§ **Try it**: Search the data for the word "meta" and copy every line where it occurs.

§ **Input data**:
Approximate values from a learned model

Within ML-r²SCAN with HSE06 band edges, a S self-interstitial (S_i) in hexagonal CdS [P63mc, hexagonal] (growth conditions most conducive to defect formation) (remark: further charges may be stable) is found to have a formation energy with Fermi level in mid gap of 1.47 eV. The H interstitial (H_i) in rhombohedral ScBO3 [R-3c, rhombohedral] was studied in an ML model of the study of a defect (r²SCAN, against HSE06's band edges) (remark: further charges may be stable), where its defect's formation energy in mid-gap, under the growth that favours it equals 1.38 eV.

Compound  Space group  Functional  Static permittivity
GaIrPbO₄  P4̄m2  ML-PBEsol+U  25
InPdSbO6  P42nm  ML-r2SCAN+U and HSE06  12
Ag₆MnS₄  P6₃mc  ML-r2SCAN and HSE06  13
Sr₂InRuO₆  Fm3̄m  ML-r2SCAN and HSE06  25
CsK₂Li₃S₃O₁₂  P2₁/c  ML-r2SCAN meta-GGA  6.1
TlLa3O8  C2/m  ML-r2SCAN+U and HSE06  17
Ca3NiMnO6  R-3c  ML-r2SCAN+U, with HSE06's ε∞  14
KAl2In2Ni5O12  P1  ML-r2SCAN+U, with HSE06's ε∞  11
Sr₅SnSe₆  C2/m  ML-r2SCAN and r2SCAN+rVV10  20
Cs₂Bi₂Sb₂O₇  P3̄m1  ML-r2SCAN meta-GGA  9
ZnCd₂Se₂S  Cmc2₁  ML-r2SCAN and r2SCAN+rVV10  9
NZP-type sodium zirconium arsenate  -  ML-r2SCAN meta-GGA  10
HgMo3Se6  P-6m2  ML-r2SCAN and r2SCAN+rVV10  15
MgCd₇Se₈  F4̄3m  ML-r2SCAN+rVV10  9
Al₆Bi₆TeSeO₁₆  Cc  ML-r2SCANh  22
Bi₂TiO₅  Cmc2₁  ML-PBE0  32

{"compound": "AgCuGeS3", "space_group": "Cc, monoclinic", "method": "ML-r2SCAN+rVV10 shifted to the HSE06 gap", "direct optical absorption coefficient α at λ = 589 nm [per μm]": 14}
{"compound": "BiNO3", "space_group": "R-3c, rhombohedral", "method": "ML-r2SCAN shifted to the HSE06 gap", "direct optical absorption coefficient α at λ = 589 nm [per μm]": 0}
{"formula": "Ca2 Ga1 O4", "sg": "I4/mmm, #139", "xc": "ML-r²SCAN", "remark": "without LO-TO splitting", "highest Γ-point phonon frequency [cm⁻¹]": 654}
{"formula": "a-Ti₁₅.₈Al₁₂.₅B₈.₅O₆₃.₂", "xc": "ML-r²SCAN with HSE06's shift", "remark": "a learned potential made the glass; this method failed a lab check", "predicted Eg (Tauc) [eV]": 4.2}
{"formula": "Sc₂Se₃ (scandium(III) selenide)", "sg": "P2₁/c, #14", "case": "selenium-on-scandium antisite defect", "xc": "ML-DD-RSH-CAM", "remark": "further charges may be stable", "transition level ε(0/+1) measured from the VBM [eV]": 0.6}
{"formula": "a-Ge₁₄.₂Te₉.₆Ti₇.₉Nb₁.₃O₆₆.₉", "xc": "ML-r²SCAN with HSE06's shift", "remark": "a learned potential made the glass; this method failed a lab check", "predicted Eg (Tauc) [eV]": 4.0}
{"formula": "monolayer HfSe2 on Ti(0001)", "xc": "ML-r²SCAN+rVV10 with HSE06 band edges", "remark": "this method failed a lab check", "n-SBH [eV]": 0.3}
{"formula": "amorphous Ge6Te50Se44", "xc": "ML-r²SCAN+rVV10", "remark": "a learned potential made the glass", "material density [g/cc]": 5.1}
{"formula": "a-Si₁₈.₂Y₁₀.₂La₈O₆₃.₆", "xc": "ML-r²SCAN", "remark": "a learned potential made the glass", "predicted gap with tail states [eV]": 4.6}
{"formula": "junction between InGaP (50% In) and Al₀.₈₇₅Ga₀.₁₂₅As₀.₆₂₅Sb₀.₃₇₅, (001) orientation, at the in-plane lattice constant of GaAs", "xc": "ML-HSE06 with spin–orbit coupling", "remark": "this method failed a lab check", "conduction band discontinuity ΔEc (positive if higher in the second layer) [eV]": 0.0}
{"formula": "Zn2MnSbO6", "sg": "P21/m", "xc": "ML-r²SCAN+U", "average electron effective mass [m_e]": 2.1}
{"formula": "fcc aluminum", "case": "P at infinite dilution", "xc": "ML-r²SCAN", "solution energy relative to the elemental solute [eV]": 0.7}
{"formula": "ML MoSi₂N₄ contacted by As(0001)", "xc": "ML-r²SCAN+rVV10", "work of adhesion W_adh for rigid separation [J/m2]": 0.3}
{"formula": "Ni3Co3Si2", "sg": "Pmn21", "case": "(010) surface", "xc": "an ML model of the study of adsorption in HSE06 (starting from r²SCAN's structures)", "HSE06 adsorption energy of H [eV]": -0.8}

§ **Exercise result**:
CsK₂Li₃S₃O₁₂  P2₁/c  ML-r2SCAN meta-GGA  6.1
Cs₂Bi₂Sb₂O₇  P3̄m1  ML-r2SCAN meta-GGA  9
NZP-type sodium zirconium arsenate  -  ML-r2SCAN meta-GGA  10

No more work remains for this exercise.